Assignment ▸ Please give a word-for-word repeat of the line containing "orthorhombic TlYO₃ [Ibca, orthorhombic]" and all lines that come after it in the entries below, ending at the last line.

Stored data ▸
# Neural-network predictions for real and hypothetical materials (not calculations)

rhombohedral Ba₂HfNiTeSe [R-3m, rhombohedral] by ML-r2SCAN -> Drude plasma frequency 1.85 eV
orthorhombic TlYO₃ [Ibca, orthorhombic] by ML-r2SCAN -> high-frequency dielectric constant ε_∞ (r2SCAN) 4.88
MnSiP5 [C2/m] by ML-HSE06 -> estimated bandgap energy 0.82 eV
monoclinic germanium(IV) selenide [P2₁/c, monoclinic], point defect Al(Ge) by an ML model of the study of a defect (r²SCAN+rVV10, against HSE06's band edges, with one trapped carrier's self-interaction removed) (remark: further charges may be stable) -> ΔE_f of the defect at midgap under optimal growth conditions for its formation 0.21 eV
(112)-oriented tetragonal KCu₃Tl₄ surface [P4/mmm, tetragonal] by ML-r2SCAN -> meta-GGA (r2SCAN) adsorption energy for *H -0.08 eV
InP–AlAs₁₋ₓPₓ (x = 0.625) heterointerface on In₀.₈₂Al₀.₁₈As(001) by ML-HSE06 + SOC (remark: this method failed a lab check) -> conduction-band offset (AlAs₀.₃₇₅P₀.₆₂₅ minus InP) 0.10 eV
Zr(0001)/Li₃PO₄(110) (lithiophosphate structure) interface by ML-r²SCAN+rVV10 with HSE06 band edges -> n-type barrier height 3.37 eV
amorphous Te-As (49 at.% As, balance Te) by ML-HSE06 (remark: a learned potential made the glass) -> estimated E_g (without band tails) 1.35 eV
amorphous Se-Sb-Ag (23 at.% Sb and 15 at.% Ag, balance Se) by ML-r²SCAN+rVV10 (remark: a learned potential made the glass) -> energy of formation from the elements -0.08 eV atom⁻¹
(100)-oriented tetragonal RbTlCuSbS₄ surface [I-4, tetragonal] by ML-r²SCAN+rVV10 -> γ_surf 0.30 J m-2
amorphous Se-Si-Te (19 at.% Si and 16 at.% Te, balance Se) by an ML model of a learned potential -> mass density 3.82 g/cm³
amorphous Si₀.₇₉Ca₀.₁₇Ta₀.₀₄O₀.₆₉N₀.₇₈ by ML-r2SCAN (remark: a learned potential made the glass) -> low-frequency dielectric constant 8.7
La3CuSnS7 [P63], Sn and La on each other's sites, charge: 0 by ML-r2SCAN -> E_f (close antisite pair) 2.02 eV
monoclinic NiNb₂N₄ [C2/c, monoclinic], point defect Nᵢ by ML-HSE06 (remark: further charges may be stable) -> (1+/0) level relative to the valence band maximum 1.09 eV
Re(0001)/NaTaO₃(001) (orthorhombic perovskite structure) interface by ML-r²SCAN+rVV10 with HSE06 band edges -> n-type barrier height 0.32 eV
triclinic Ba₄Ti₃GePtO₁₄ [P-1, triclinic] by ML-r2SCAN -> effective mass (holes) 5.5 mₑ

Finished task ▸
orthorhombic TlYO₃ [Ibca, orthorhombic] by ML-r2SCAN -> high-frequency dielectric constant ε_∞ (r2SCAN) 4.88
MnSiP5 [C2/m] by ML-HSE06 -> estimated bandgap energy 0.82 eV
monoclinic germanium(IV) selenide [P2₁/c, monoclinic], point defect Al(Ge) by an ML model of the study of a defect (r²SCAN+rVV10, against HSE06's band edges, with one trapped carrier's self-interaction removed) (remark: further charges may be stable) -> ΔE_f of the defect at midgap under optimal growth conditions for its formation 0.21 eV
(112)-oriented tetragonal KCu₃Tl₄ surface [P4/mmm, tetragonal] by ML-r2SCAN -> meta-GGA (r2SCAN) adsorption energy for *H -0.08 eV
InP–AlAs₁₋ₓPₓ (x = 0.625) heterointerface on In₀.₈₂Al₀.₁₈As(001) by ML-HSE06 + SOC (remark: this method failed a lab check) -> conduction-band offset (AlAs₀.₃₇₅P₀.₆₂₅ minus InP) 0.10 eV
Zr(0001)/Li₃PO₄(110) (lithiophosphate structure) interface by ML-r²SCAN+rVV10 with HSE06 band edges -> n-type barrier height 3.37 eV
amorphous Te-As (49 at.% As, balance Te) by ML-HSE06 (remark: a learned potential made the glass) -> estimated E_g (without band tails) 1.35 eV
amorphous Se-Sb-Ag (23 at.% Sb and 15 at.% Ag, balance Se) by ML-r²SCAN+rVV10 (remark: a learned potential made the glass) -> energy of formation from the elements -0.08 eV atom⁻¹
(100)-oriented tetragonal RbTlCuSbS₄ surface [I-4, tetragonal] by ML-r²SCAN+rVV10 -> γ_surf 0.30 J m-2
amorphous Se-Si-Te (19 at.% Si and 16 at.% Te, balance Se) by an ML model of a learned potential -> mass density 3.82 g/cm³
amorphous Si₀.₇₉Ca₀.₁₇Ta₀.₀₄O₀.₆₉N₀.₇₈ by ML-r2SCAN (remark: a learned potential made the glass) -> low-frequency dielectric constant 8.7
La3CuSnS7 [P63], Sn and La on each other's sites, charge: 0 by ML-r2SCAN -> E_f (close antisite pair) 2.02 eV
monoclinic NiNb₂N₄ [C2/c, monoclinic], point defect Nᵢ by ML-HSE06 (remark: further charges may be stable) -> (1+/0) level relative to the valence band maximum 1.09 eV
Re(0001)/NaTaO₃(001) (orthorhombic perovskite structure) interface by ML-r²SCAN+rVV10 with HSE06 band edges -> n-type barrier height 0.32 eV
triclinic Ba₄Ti₃GePtO₁₄ [P-1, triclinic] by ML-r2SCAN -> effective mass (holes) 5.5 mₑ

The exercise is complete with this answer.